§ **TASK DIRECTIONS**:
Write out the following listing's lines from the one with "Br 0.155 0.088 0.580" to the one with "Br 0.291 0.853 0.250", exactly, with both included and no others.

§ **STORED DATA**:
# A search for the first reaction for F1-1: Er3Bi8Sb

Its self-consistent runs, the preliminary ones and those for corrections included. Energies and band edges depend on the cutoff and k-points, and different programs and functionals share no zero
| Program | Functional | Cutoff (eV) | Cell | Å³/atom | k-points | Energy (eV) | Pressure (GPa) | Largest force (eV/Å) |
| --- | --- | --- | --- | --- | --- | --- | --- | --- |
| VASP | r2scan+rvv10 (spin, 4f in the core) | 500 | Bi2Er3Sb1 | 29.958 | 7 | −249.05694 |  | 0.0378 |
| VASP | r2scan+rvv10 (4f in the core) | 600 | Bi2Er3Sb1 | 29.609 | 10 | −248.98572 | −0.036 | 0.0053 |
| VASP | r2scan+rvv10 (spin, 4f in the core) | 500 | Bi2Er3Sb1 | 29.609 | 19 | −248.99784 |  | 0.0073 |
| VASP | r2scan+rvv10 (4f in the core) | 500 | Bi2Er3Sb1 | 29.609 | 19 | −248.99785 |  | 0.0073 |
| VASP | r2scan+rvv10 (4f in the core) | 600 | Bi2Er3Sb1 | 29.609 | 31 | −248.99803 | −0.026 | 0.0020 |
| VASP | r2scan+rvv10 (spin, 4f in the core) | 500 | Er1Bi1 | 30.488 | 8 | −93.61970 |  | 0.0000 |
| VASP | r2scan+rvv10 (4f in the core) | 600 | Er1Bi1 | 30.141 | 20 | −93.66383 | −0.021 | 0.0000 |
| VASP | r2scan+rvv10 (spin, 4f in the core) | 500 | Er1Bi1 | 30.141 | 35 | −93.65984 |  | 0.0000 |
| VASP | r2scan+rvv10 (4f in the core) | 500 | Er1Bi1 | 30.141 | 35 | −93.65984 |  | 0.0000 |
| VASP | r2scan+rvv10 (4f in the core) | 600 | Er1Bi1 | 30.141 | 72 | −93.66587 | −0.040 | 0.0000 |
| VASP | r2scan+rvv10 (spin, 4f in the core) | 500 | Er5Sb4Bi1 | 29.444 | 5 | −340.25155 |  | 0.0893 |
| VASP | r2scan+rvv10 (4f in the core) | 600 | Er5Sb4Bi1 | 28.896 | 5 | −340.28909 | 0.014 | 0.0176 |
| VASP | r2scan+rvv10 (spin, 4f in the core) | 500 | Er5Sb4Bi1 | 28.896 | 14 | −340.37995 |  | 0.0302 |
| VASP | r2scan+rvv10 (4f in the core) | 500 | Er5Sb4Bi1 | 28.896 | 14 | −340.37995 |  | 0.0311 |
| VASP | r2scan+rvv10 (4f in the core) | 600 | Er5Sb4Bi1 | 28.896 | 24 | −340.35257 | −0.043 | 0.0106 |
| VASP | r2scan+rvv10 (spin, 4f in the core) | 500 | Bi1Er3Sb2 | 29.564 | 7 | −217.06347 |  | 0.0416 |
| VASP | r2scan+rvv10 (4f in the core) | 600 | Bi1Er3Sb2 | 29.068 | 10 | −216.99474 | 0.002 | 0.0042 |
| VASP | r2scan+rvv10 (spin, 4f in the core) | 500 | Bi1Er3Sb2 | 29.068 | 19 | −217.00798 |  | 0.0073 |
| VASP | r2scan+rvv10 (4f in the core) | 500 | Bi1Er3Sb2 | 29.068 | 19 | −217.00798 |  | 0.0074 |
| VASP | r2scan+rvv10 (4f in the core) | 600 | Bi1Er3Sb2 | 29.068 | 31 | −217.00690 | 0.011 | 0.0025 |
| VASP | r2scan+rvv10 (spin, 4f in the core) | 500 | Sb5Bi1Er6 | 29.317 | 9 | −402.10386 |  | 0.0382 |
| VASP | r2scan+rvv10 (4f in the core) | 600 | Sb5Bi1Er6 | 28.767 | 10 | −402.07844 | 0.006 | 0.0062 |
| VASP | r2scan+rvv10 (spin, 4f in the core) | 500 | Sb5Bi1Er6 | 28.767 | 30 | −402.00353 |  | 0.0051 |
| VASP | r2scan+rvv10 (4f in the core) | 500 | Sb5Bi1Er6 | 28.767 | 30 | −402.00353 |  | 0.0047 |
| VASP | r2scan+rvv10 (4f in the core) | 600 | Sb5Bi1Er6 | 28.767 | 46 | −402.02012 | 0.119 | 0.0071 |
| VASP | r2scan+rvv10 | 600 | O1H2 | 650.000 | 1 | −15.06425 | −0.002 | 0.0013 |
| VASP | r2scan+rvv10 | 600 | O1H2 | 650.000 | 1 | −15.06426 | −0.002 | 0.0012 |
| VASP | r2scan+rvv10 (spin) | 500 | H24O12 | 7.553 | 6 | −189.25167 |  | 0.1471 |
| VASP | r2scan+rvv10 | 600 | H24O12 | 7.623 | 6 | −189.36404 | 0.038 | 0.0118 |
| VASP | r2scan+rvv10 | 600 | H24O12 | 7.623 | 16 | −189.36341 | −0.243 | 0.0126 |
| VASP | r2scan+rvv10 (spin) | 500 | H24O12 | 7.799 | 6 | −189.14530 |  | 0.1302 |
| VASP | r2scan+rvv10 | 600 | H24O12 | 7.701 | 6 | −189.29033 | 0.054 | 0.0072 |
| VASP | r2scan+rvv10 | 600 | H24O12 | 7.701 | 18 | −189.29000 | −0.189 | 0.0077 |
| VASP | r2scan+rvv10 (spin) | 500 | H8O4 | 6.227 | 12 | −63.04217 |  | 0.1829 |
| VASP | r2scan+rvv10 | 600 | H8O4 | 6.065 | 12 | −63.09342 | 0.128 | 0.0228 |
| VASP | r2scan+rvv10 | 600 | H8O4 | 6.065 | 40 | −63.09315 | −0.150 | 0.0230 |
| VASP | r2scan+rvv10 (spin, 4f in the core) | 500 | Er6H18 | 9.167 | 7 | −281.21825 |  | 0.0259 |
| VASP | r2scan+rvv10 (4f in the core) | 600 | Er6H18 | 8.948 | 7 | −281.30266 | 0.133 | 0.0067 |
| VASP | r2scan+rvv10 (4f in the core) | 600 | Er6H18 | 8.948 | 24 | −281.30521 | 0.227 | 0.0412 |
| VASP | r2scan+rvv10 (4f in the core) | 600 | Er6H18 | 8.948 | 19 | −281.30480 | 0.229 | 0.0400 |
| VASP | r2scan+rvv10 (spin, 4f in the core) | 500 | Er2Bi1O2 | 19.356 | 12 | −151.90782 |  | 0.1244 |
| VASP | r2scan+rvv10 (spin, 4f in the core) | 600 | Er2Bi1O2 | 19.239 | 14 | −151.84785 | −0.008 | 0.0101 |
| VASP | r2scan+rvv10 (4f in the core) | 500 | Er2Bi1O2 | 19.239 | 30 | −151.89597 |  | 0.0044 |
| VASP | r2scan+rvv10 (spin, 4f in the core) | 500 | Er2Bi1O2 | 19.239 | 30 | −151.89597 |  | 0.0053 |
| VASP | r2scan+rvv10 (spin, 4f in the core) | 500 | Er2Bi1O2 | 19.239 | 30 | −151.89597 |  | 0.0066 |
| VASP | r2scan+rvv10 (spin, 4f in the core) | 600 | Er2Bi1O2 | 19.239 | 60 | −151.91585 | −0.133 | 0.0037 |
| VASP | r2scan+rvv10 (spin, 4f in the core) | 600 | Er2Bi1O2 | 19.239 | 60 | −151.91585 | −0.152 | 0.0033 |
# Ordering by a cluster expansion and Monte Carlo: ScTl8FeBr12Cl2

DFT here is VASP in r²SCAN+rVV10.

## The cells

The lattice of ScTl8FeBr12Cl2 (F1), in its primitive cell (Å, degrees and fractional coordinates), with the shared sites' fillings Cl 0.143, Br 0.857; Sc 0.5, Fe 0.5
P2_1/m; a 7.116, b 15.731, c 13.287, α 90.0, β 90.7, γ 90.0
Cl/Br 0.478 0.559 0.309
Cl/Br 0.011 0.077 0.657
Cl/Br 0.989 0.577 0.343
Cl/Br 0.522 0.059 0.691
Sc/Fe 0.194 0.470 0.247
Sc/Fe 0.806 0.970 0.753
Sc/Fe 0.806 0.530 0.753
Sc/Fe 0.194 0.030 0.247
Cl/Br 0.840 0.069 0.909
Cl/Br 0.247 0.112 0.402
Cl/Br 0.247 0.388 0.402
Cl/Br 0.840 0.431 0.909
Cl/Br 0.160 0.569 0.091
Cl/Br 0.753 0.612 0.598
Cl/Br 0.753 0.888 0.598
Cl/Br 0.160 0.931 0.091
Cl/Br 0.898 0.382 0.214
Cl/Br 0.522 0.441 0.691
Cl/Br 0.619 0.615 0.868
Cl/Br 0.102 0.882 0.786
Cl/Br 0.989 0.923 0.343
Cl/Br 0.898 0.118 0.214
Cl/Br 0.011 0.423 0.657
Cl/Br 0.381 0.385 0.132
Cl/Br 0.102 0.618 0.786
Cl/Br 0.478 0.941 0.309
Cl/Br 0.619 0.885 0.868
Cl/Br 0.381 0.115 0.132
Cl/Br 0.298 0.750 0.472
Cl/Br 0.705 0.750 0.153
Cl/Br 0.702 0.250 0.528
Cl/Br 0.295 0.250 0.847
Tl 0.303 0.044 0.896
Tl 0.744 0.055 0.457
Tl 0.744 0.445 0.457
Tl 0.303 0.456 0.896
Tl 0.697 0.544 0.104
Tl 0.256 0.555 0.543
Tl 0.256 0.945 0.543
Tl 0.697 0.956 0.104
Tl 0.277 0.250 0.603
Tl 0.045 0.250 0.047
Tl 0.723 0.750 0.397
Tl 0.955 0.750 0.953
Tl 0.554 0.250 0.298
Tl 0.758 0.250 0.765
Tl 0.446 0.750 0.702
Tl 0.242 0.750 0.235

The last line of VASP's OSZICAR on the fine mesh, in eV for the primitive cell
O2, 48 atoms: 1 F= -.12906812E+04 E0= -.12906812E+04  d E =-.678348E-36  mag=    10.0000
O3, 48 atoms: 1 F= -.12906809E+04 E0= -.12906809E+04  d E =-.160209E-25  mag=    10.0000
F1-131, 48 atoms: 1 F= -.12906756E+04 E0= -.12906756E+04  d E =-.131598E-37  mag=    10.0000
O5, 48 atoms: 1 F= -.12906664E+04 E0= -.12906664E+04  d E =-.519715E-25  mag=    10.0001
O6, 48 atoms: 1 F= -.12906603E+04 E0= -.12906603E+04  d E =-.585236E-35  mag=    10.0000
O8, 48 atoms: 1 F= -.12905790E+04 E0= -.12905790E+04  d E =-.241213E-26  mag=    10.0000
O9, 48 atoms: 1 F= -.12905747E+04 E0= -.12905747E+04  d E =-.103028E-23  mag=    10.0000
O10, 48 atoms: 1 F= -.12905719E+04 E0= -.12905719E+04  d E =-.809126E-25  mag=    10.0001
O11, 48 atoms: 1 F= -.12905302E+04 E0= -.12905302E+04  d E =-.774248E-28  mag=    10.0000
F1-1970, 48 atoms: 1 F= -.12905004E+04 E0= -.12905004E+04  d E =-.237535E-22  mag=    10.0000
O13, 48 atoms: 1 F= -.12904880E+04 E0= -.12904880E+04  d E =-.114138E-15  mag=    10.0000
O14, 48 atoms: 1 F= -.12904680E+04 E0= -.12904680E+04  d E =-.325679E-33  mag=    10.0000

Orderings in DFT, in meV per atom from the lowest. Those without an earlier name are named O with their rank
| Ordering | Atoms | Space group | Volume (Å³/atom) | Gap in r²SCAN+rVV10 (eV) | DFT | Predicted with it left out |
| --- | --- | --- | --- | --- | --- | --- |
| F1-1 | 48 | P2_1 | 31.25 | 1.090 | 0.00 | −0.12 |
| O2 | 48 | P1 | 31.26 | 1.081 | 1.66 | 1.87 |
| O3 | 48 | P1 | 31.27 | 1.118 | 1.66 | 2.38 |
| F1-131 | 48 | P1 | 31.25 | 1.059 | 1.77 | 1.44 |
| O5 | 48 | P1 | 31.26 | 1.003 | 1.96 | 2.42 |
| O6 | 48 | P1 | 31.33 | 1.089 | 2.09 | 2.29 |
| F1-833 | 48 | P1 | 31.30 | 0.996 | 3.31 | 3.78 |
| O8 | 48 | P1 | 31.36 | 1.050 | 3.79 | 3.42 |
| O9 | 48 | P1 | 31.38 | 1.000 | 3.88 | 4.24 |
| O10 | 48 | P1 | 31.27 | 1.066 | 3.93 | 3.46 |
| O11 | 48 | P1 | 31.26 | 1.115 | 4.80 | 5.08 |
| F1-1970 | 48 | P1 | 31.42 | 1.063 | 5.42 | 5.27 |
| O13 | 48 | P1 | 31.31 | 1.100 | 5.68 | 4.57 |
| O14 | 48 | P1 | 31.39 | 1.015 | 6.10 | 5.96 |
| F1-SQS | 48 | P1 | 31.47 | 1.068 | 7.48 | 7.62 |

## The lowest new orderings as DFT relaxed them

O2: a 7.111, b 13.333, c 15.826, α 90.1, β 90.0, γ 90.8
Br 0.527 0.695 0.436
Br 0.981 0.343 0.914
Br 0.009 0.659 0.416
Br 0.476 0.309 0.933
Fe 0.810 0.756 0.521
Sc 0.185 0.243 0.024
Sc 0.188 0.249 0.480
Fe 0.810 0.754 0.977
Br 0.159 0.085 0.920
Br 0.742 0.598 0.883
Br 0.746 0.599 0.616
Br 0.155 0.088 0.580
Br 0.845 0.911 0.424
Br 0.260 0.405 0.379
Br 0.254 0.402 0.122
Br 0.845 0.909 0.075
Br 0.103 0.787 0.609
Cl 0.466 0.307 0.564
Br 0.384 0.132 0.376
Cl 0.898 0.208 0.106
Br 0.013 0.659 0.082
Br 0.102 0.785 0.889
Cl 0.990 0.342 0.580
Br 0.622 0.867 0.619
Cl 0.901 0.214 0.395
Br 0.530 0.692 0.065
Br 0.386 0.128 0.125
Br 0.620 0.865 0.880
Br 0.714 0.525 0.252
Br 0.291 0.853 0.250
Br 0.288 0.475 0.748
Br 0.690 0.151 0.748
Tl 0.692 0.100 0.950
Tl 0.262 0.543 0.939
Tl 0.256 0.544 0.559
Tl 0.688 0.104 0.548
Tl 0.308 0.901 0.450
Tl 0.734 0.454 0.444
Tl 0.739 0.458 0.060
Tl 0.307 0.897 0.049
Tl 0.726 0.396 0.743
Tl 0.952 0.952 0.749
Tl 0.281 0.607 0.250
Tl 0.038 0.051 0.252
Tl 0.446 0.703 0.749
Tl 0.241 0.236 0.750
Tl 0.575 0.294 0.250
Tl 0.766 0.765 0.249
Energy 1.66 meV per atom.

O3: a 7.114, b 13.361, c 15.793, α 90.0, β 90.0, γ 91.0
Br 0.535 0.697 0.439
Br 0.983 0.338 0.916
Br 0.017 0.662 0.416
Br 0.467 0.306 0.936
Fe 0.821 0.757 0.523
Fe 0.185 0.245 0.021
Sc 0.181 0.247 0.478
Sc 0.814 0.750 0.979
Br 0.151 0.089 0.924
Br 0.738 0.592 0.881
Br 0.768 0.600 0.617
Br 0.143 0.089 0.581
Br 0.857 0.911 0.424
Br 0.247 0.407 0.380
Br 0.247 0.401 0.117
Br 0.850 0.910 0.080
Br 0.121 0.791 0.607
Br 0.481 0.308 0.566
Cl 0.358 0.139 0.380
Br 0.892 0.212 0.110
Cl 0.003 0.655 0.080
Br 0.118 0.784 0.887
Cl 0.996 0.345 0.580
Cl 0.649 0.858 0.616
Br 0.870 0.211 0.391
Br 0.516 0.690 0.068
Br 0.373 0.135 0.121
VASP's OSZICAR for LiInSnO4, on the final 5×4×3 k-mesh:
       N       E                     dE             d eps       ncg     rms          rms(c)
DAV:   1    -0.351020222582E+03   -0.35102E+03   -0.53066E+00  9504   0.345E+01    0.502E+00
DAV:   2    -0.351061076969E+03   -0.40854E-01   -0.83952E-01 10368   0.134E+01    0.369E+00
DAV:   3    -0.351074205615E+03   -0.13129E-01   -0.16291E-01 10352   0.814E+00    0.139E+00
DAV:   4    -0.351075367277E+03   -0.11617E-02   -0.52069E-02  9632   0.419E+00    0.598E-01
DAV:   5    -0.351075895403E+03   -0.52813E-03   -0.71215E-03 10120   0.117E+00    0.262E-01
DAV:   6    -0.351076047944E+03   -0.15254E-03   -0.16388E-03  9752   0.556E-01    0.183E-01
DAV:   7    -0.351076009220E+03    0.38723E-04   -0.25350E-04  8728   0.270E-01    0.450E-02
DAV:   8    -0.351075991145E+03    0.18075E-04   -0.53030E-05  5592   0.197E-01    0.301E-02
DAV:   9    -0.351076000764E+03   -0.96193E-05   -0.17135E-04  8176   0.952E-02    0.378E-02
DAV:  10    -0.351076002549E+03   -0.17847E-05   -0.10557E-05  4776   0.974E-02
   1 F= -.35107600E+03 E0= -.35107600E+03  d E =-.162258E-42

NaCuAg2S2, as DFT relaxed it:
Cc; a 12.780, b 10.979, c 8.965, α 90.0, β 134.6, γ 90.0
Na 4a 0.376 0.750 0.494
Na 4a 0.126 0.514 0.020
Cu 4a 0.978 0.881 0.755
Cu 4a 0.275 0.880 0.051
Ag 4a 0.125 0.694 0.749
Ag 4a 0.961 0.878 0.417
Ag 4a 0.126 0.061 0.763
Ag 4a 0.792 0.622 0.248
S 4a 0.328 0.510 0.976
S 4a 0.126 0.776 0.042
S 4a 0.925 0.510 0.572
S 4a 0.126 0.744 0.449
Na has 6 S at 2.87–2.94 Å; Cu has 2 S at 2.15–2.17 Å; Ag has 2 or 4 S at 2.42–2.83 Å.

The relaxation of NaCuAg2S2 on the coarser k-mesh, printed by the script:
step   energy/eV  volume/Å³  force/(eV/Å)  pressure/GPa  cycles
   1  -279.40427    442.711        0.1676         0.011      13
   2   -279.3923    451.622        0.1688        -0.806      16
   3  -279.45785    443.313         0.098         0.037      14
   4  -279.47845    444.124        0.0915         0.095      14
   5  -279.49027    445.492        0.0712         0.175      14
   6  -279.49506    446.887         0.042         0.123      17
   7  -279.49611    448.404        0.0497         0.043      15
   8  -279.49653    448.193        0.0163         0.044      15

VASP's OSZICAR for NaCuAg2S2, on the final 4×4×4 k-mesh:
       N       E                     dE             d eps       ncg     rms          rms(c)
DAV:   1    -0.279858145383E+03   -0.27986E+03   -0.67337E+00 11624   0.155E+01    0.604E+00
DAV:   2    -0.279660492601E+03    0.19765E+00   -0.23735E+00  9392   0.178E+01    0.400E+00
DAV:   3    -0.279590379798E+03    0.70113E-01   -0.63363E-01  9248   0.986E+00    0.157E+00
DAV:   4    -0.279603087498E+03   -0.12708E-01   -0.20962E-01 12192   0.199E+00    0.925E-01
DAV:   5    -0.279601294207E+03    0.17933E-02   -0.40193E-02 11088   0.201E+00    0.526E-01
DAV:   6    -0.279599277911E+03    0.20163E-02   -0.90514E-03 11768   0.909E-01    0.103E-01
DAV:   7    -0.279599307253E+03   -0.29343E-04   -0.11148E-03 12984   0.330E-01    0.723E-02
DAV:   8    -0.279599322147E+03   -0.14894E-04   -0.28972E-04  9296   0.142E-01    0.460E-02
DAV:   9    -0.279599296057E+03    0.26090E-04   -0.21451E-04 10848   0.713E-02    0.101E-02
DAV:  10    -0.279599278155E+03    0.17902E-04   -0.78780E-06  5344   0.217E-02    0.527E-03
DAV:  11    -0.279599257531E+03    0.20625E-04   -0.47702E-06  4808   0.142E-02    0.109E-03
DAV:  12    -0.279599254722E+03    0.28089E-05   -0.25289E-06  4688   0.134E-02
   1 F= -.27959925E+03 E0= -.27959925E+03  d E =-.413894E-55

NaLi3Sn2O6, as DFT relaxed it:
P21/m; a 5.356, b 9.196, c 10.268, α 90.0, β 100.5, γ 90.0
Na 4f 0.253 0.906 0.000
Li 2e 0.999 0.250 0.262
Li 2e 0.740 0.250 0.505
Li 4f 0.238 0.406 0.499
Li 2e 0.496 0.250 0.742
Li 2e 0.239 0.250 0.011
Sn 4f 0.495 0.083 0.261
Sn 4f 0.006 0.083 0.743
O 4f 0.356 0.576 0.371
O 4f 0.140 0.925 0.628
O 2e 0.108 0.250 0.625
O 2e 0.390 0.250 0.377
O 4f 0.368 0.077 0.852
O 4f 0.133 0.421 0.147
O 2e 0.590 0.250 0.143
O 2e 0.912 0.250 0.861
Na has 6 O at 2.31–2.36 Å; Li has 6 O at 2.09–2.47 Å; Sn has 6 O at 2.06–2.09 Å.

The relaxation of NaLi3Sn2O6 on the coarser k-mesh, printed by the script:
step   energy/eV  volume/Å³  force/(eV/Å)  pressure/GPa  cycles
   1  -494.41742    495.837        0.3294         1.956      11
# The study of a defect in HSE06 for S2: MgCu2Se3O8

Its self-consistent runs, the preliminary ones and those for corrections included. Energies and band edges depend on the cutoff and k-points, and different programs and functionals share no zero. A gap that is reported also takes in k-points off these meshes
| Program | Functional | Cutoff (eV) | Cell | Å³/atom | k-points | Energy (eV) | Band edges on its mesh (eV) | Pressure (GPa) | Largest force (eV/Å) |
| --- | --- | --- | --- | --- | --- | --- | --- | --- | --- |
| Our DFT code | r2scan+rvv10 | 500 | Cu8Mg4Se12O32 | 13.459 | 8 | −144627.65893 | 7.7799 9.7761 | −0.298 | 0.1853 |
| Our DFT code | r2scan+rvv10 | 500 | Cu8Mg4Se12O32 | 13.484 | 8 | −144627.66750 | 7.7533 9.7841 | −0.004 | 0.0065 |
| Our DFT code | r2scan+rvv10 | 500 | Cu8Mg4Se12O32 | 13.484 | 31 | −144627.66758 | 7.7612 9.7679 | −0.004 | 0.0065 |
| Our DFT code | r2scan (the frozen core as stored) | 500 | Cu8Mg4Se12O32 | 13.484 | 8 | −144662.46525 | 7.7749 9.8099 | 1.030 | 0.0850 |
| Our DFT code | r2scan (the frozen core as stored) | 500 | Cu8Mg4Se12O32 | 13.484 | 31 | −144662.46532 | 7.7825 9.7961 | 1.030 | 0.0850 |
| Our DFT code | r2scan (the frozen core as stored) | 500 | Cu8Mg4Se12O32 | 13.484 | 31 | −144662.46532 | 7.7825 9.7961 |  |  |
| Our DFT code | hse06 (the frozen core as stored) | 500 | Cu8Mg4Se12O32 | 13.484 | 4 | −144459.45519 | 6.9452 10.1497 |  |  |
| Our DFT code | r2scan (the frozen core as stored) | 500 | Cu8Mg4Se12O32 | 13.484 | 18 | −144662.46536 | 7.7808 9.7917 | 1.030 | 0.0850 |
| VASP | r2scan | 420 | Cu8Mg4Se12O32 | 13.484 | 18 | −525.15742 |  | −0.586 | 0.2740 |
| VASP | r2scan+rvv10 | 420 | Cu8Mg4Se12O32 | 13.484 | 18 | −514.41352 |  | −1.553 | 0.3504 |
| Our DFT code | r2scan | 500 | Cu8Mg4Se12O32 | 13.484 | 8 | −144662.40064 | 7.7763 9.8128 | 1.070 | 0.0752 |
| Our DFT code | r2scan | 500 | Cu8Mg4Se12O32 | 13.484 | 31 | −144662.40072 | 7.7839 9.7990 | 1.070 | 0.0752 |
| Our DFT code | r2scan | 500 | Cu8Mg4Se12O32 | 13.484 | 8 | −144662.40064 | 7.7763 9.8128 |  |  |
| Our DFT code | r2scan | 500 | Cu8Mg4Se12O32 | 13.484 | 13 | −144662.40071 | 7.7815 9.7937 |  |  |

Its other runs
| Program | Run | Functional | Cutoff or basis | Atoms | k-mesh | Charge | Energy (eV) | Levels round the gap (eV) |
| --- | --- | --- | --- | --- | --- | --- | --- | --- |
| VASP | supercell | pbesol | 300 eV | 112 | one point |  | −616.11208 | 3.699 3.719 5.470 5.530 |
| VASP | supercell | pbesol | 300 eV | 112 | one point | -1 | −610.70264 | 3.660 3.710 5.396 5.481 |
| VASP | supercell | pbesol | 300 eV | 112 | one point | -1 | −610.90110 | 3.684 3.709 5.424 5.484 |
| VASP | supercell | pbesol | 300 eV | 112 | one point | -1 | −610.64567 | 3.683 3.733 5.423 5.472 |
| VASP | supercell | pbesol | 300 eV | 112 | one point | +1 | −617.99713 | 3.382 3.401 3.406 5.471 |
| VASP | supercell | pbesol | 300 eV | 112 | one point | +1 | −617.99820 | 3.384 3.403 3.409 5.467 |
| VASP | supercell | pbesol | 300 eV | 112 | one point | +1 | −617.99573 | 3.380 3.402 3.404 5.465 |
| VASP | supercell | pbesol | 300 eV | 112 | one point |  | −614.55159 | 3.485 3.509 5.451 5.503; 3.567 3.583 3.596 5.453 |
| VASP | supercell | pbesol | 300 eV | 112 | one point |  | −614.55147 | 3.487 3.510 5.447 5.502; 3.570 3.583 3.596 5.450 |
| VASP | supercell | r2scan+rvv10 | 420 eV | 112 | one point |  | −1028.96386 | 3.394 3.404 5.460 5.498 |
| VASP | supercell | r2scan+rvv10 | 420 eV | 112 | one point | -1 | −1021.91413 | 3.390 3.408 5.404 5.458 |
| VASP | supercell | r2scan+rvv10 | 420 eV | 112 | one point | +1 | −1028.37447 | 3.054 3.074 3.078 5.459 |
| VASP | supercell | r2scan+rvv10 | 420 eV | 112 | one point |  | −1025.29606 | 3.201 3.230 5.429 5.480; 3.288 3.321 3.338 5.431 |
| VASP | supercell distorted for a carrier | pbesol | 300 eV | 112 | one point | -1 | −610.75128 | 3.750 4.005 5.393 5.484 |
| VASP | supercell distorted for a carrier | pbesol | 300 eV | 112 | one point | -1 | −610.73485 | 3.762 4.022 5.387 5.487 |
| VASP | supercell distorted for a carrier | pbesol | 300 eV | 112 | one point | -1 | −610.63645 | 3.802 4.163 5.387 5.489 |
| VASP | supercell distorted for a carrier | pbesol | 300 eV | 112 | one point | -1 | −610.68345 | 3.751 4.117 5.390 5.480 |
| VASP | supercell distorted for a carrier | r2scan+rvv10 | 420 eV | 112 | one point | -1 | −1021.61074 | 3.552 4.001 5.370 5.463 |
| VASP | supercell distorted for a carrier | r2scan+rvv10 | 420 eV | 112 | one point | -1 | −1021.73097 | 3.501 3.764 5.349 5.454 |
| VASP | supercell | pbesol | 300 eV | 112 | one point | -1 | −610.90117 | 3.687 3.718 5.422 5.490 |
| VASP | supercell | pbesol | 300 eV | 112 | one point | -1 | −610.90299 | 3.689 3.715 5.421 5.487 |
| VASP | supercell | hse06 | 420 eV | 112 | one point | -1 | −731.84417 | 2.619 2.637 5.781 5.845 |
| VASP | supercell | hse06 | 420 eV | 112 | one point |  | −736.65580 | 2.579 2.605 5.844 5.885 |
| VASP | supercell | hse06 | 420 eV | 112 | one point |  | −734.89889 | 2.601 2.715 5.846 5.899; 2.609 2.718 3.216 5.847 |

§ **TASK RESPONSE**:
Br 0.155 0.088 0.580
Br 0.845 0.911 0.424
Br 0.260 0.405 0.379
Br 0.254 0.402 0.122
Br 0.845 0.909 0.075
Br 0.103 0.787 0.609
Cl 0.466 0.307 0.564
Br 0.384 0.132 0.376
Cl 0.898 0.208 0.106
Br 0.013 0.659 0.082
Br 0.102 0.785 0.889
Cl 0.990 0.342 0.580
Br 0.622 0.867 0.619
Cl 0.901 0.214 0.395
Br 0.530 0.692 0.065
Br 0.386 0.128 0.125
Br 0.620 0.865 0.880
Br 0.714 0.525 0.252
Br 0.291 0.853 0.250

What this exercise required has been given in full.